— About this task —
Take the lines below from the first through the one that contains "## Sr₃Au₄In₂ (C2/m)" and copy them exactly.

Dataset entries
---*---

## KTl₂UBr₈ (P2/m)
r2SCAN+rVV10 results
formation enthalpy: -1.3 eV per atom

## Sc₈Sn (I4/mmm)
r2SCAN meta-GGA results
formation enthalpy: -0.2 eV per atom

## PtAu₂ (I4/mmm)
r2SCAN meta-GGA results
formation enthalpy: 0.0 eV per atom

## Mg₃Mn₃O₄(BO₃)₂ (P1)
r2SCAN+U results
formation enthalpy: -2.6 eV per atom

## Hf₂FeAl₃ (R3̄m)
r2SCAN meta-GGA results
formation enthalpy: -0.5 eV per atom

## TaWGe (P6̄2m)
r2SCAN meta-GGA results
formation enthalpy: -0.2 eV per atom

## V₄FeRu₃ (Pmmm)
r2SCAN meta-GGA results
formation enthalpy: -0.3 eV per atom

## Ca₄BiAsI₂ (P2/m)
r2SCAN+rVV10 results
formation enthalpy: -1.5 eV per atom

## Sc₃Pd₂Zn₉ (Immm)
r2SCAN meta-GGA results
formation enthalpy: -0.4 eV per atom

## Sr₃Au₄In₂ (C2/m)
r2SCAN meta-GGA results
formation enthalpy: -0.7 eV per atom

## RaCo₂P₂ (I4/mmm)
r2SCAN meta-GGA results
formation enthalpy: -0.8 eV per atom

## Li₂CuAl₂ (R3̄m)
r2SCAN meta-GGA results
formation enthalpy: -0.3 eV per atom

## C10H16O4 (P-1)
r2SCAN+rVV10 results
formation enthalpy: -0.4 eV per atom

## Mg₁₆CuAl₁₂ (Cm)
r2SCAN meta-GGA results
formation enthalpy: 0.0 eV per atom

## Ag₈ZnGa₂ (C2/m)
r2SCAN meta-GGA results
formation enthalpy: 0.0 eV per atom

## Ti₃ZnGa₄ (Pmna)
r2SCAN meta-GGA results
formation enthalpy: -0.4 eV per atom

## Tl5Nb2S4Cl9 (Immm)
r2SCAN+rVV10 results
formation enthalpy: -1.3 eV per atom

## BaSr₄U₃O₁₄ (Cmce)
r2SCAN meta-GGA results
formation enthalpy: -3.4 eV per atom

## La₄P₃Te (P6₃/mmc)
r2SCAN+rVV10 results
formation enthalpy: -1.9 eV per atom

## Cs₃LiIrO₄ (C2/c)
r2SCAN meta-GGA results
formation enthalpy: -1.5 eV per atom

## Ba₇Pd₂In₂ (Cmmm)
r2SCAN meta-GGA results
formation enthalpy: -0.4 eV per atom

## La₃PtIn (C2/m)
r2SCAN meta-GGA results
formation enthalpy: -0.8 eV per atom

## C₂₀H₂₄N₂O₁₄Rb₂ (P1̄)
r2SCAN+rVV10 results
formation enthalpy: -0.7 eV per atom

## Mg₆GaSn₅ (P2/m)
r2SCAN meta-GGA results
formation enthalpy: -0.1 eV per atom

## La₂CdB₁₀O₁₉ (C2)
r2SCAN meta-GGA results
formation enthalpy: -2.8 eV per atom

## TaVPdAu (P4mm)
r2SCAN meta-GGA results
formation enthalpy: -0.2 eV per atom

## AgNiF₆ (P2₁/c)
r2SCAN+U results
formation enthalpy: -1.5 eV per atom

## SrCaLa₂Ni (P4/mmm)
r2SCAN meta-GGA results
formation enthalpy: -0.1 eV per atom

## RbBa(CO3)F (P-6m2)
r2SCAN meta-GGA results
formation enthalpy: -2.6 eV per atom

## YB (Cmcm)
r2SCAN+rVV10 results
formation enthalpy: -0.5 eV per atom

## Cs₂CdHfS₄ (Fddd)
r2SCAN+rVV10 results
formation enthalpy: -1.5 eV per atom

## Ba₃Au₄Bi₂ (C2/m)
r2SCAN+rVV10 results
formation enthalpy: -0.8 eV per atom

DFT results

* (1 0 0) monoclinic Ag1 O2 Rb1 surface (#15), film 13.1 angstroms in thickness: vdW-DF-C09 electron affinity χ 3.1 eV
* (0 1 0) monoclinic Ba2 O2 S2 Si1 surface (#11), film 6.1 angstroms in thickness: r2SCAN+D4 electron affinity χ 1.6 eV
* (1 0 0) monoclinic ordered PdSe0.5S1.5 surface (#4), film 11.5 angstroms in thickness: r2SCAN+rVV10 electron affinity χ 4.7 eV
* K2CdSnS4 (C2), (100) surface, 14.2 Å film: mBEEF electron affinity χ 3.7 eV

First-principles data

Formula; Symmetry; Case; Theory; Remark; Result
Nb3Ru; No. 63; -; WC; -; electronic density of states near the Fermi level (within about 0.2 eV) 0.623 states/eV per atom
RbAgHgTe2; I-4m2; -; PBEsol; -; formation energy -0.4 eV atom⁻¹
La3YLu2O9; No. 156; uniaxial [0001] strain of +1.5%; HSE06; -; V/N 15 Å³/atom
SrPdFeBi2; No. 22; -; PET-OMat-S (machine-learned potential); -; V/N 27 Å³/atom
Ti4RuAlC2; No. 187; cell parameters taken from Zr4RuAlC2; r2SCAN; -; "average distance from each atom to its closest neighbor 2.420 angstrom; average distance from the Ti site to its 3 nearest neighbors 2.233 angstrom"
SrPd4O8; No. 166; -; r2SCAN; -; V/N 15 Å³/atom
CaGeP2O8; No. 15; -; r2SCAN-L; -; computed direct gap E_g,dir 4.788 eV
Ta5Sb; No. 189; -; SevenNet-l3i5 (machine-learned potential); -; V/N 19 Å³/atom
WSn2PtTe8; No. 156; -; HSE06; doubtful: it includes the strain energy of another functional's geometry; formation energy -0.1 eV atom⁻¹
TaVW6; No. 65; -; r2SCAN; -; formation energy -0.1 eV atom⁻¹
C3S8; No. 2; pressurized to 1 GPa; rVV10; -; minimum optical phonon frequency ω_min at the Γ point (imaginary modes negative) 43.28 1/cm
Ca2FeRu3Si2P2; No. 8; -; r2SCAN; -; V/N 16 Å³/atom
Sc2FeSn4Ge2; No. 139; -; PBEsol; -; V/N 21 Å³/atom
Pd3AuIn5Sn3; No. 8; -; PBEsol; -; formation energy -0.4 eV atom⁻¹
CuInSn; No. 166; -; PBEsol; -; electronic density of states near the Fermi level (within about 0.2 eV) 0.379 states/eV per atom
RbTlCu2F6; No. 97; pressurized to 4 GPa; PBEsol+DMFT; -; "largest local d moment surviving at long times in the paramagnet 0.957 μ_B; maximum equal-time d-shell moment 0.979 μ_B"
ScInSi2O7; No. 74; biaxial ε_∥ = -3%, (001) plane; r2SCAN; -; V/N 9 Å³/atom
Sr4CuAuAs2; No. 123; ordered P4/mmm structure with 67% unlike-atom pairs; r2SCAN; -; V/N 27 Å³/atom
Au2Ag6Bi; No. 71; pressurized to 3 GPa; r2SCAN; doubtful: the k-mesh, or the interpolation on it, may be too coarse; electronic density of states near the Fermi level (within about 0.2 eV) 0.237 states/eV per atom
TiMo2Si3C6; No. 156; -; HSE06; doubtful: it includes the strain energy of another functional's geometry; formation energy 0.0 eV atom⁻¹
RuCo2AlC; No. 123; -; MACE-MPA-0 (machine-learned potential); -; formation energy -0.2 eV atom⁻¹
HfFe4Co; No. 216; -; PET-OMat-S (machine-learned potential); -; formation energy -0.1 eV atom⁻¹
PbTi4O9; C2; on the lattice of PbGe4O9; r2SCAN; -; "average distance from each atom to its closest neighbor 1.857 angstrom; mean distance between the Ti site and its first-shell neighbors 1.855 angstrom"
Fe5Ni6Al; No. 71; uniaxial [001] strain of +0.75%; PBEsol; -; "a-axis lattice constant 3.519 angstrom; lattice parameter b 7.015 angstrom; c lattice constant 10.61 angstrom; density 8.346 g/cm^3; average distance from each atom to its closest neighbor 2.449 angstrom; d_min(Ni–first shell) 2.428 angstrom"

Calculated properties

crystal & symmetry & system & method & result \\
\hline
PtLaBN & P4/nmm & - & DFT-HSE06 & density of electronic states g(E) within roughly 0.2 eV on either side of the Fermi level 0.231 states/eV per atom \\
SnZnCu$_2$Se$_3$Te & Cm & (001) plane strained biaxially by -2.4% & DFT-PBEsol & density of electronic states g(E) within roughly 0.2 eV on either side of the Fermi level 0.083 states/eV per atom; E(ε) − E(0) 6.076 meV atom⁻¹; ⟨σ$_∥$⟩ (tension positive) -1.726 GPa \\
Nb$_5$Zr$_2$ & R$\bar{3}$m & - & AM05 & density of electronic states g(E) within roughly 0.2 eV on either side of the Fermi level 1.698 states/eV per atom \\
AgAu$_5$ & Cmmm & - & DFT-r2SCAN & density of electronic states g(E) within roughly 0.2 eV on either side of the Fermi level 0.269 states/eV per atom \\
GeSbTe$_3$ & R3m & under uniaxial strain of -1.6% in the [1$\bar{1}$00] direction & optB88-vdW & density of electronic states g(E) within roughly 0.2 eV on either side of the Fermi level 0.567 states/eV per atom; E(ε) − E(0) 0.911 meV atom⁻¹; longitudinal stress in uniaxial tension (+) or compression (−) -0.574 GPa \\
PtGe & P213 & - & DFT-HSE06 & density of electronic states g(E) within roughly 0.2 eV on either side of the Fermi level 0.263 states/eV per atom \\
ordered Zr$_4$Al$_{0.5}$Ga$_{0.5}$ & P4/m & - & DFT-PBEsol & density of electronic states g(E) within roughly 0.2 eV on either side of the Fermi level 1.217 states/eV per atom \\
Sc3Ru2Pt & P4/mmm & - & DFT-HSE06 & density of electronic states g(E) within roughly 0.2 eV on either side of the Fermi level 0.348 states/eV per atom \\
ordered W$_{0.8}$Mo$_{0.2}$N & P$\bar{6}$m2 & - & DFT (LDA) & density of electronic states g(E) within roughly 0.2 eV on either side of the Fermi level 0.540 states/eV per atom \\
Fe$_3$Mn$_2$ & Fmmm & at p = 12 GPa & AM05 & density of electronic states g(E) within roughly 0.2 eV on either side of the Fermi level 1.329 states/eV per atom; spin polarization near the Fermi level 41.08 %; max. atomic spin moment m$_s$ 2.114 Bohr magnetons \\
L12 Rh$_3$V & - & under uniaxial strain of -1.5% in the [111] direction & DFT-HSE06 & density of electronic states g(E) within roughly 0.2 eV on either side of the Fermi level 0.383 states/eV per atom; average v$_F$ 6.526 10⁵ m/s; E(ε) − E(0) 5.126 meV atom⁻¹; longitudinal stress in uniaxial tension (+) or compression (−) -8.381 GPa \\
HgPb$_4$S$_3$Se$_2$ & I4mm & - & DFT (LDA) & density of electronic states g(E) within roughly 0.2 eV on either side of the Fermi level 0.184 states/eV per atom \\
Cu$_2$Nb & I4/mmm & using the NbNi$_2$ cell parameters & DFT (LDA) & density of electronic states g(E) within roughly 0.2 eV on either side of the Fermi level 0.639 states/eV per atom; average v$_F$ 3.829 10⁵ m/s \\
Pd2CuSn4 & R-3m & +5.4% shear strain between [0001] and [1-100] & HSEsol & density of electronic states g(E) within roughly 0.2 eV on either side of the Fermi level 0.285 states/eV per atom; E(ε) − E(0) 8.737 meV atom⁻¹; shear stress σ$_s$ 2.397 GPa \\
CrTaC & P3m1 & (11$\bar{2}$0) plane strained biaxially by +0.75% & DFT-PBEsol & density of electronic states g(E) within roughly 0.2 eV on either side of the Fermi level 0.442 states/eV per atom; average v$_F$ 3.908 10⁵ m/s; E(ε) − E(0) 2.273 meV atom⁻¹; ⟨σ$_∥$⟩ (tension positive) 4.080 GPa \\
In$_3$Ni$_2$ & P$\bar{3}$m1 & - & WC & density of electronic states g(E) within roughly 0.2 eV on either side of the Fermi level 0.331 states/eV per atom \\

---*---

— Result of the exercise —
## KTl₂UBr₈ (P2/m)
r2SCAN+rVV10 results
formation enthalpy: -1.3 eV per atom

## Sc₈Sn (I4/mmm)
r2SCAN meta-GGA results
formation enthalpy: -0.2 eV per atom

## PtAu₂ (I4/mmm)
r2SCAN meta-GGA results
formation enthalpy: 0.0 eV per atom

## Mg₃Mn₃O₄(BO₃)₂ (P1)
r2SCAN+U results
formation enthalpy: -2.6 eV per atom

## Hf₂FeAl₃ (R3̄m)
r2SCAN meta-GGA results
formation enthalpy: -0.5 eV per atom

## TaWGe (P6̄2m)
r2SCAN meta-GGA results
formation enthalpy: -0.2 eV per atom

## V₄FeRu₃ (Pmmm)
r2SCAN meta-GGA results
formation enthalpy: -0.3 eV per atom

## Ca₄BiAsI₂ (P2/m)
r2SCAN+rVV10 results
formation enthalpy: -1.5 eV per atom

## Sc₃Pd₂Zn₉ (Immm)
r2SCAN meta-GGA results
formation enthalpy: -0.4 eV per atom

## Sr₃Au₄In₂ (C2/m)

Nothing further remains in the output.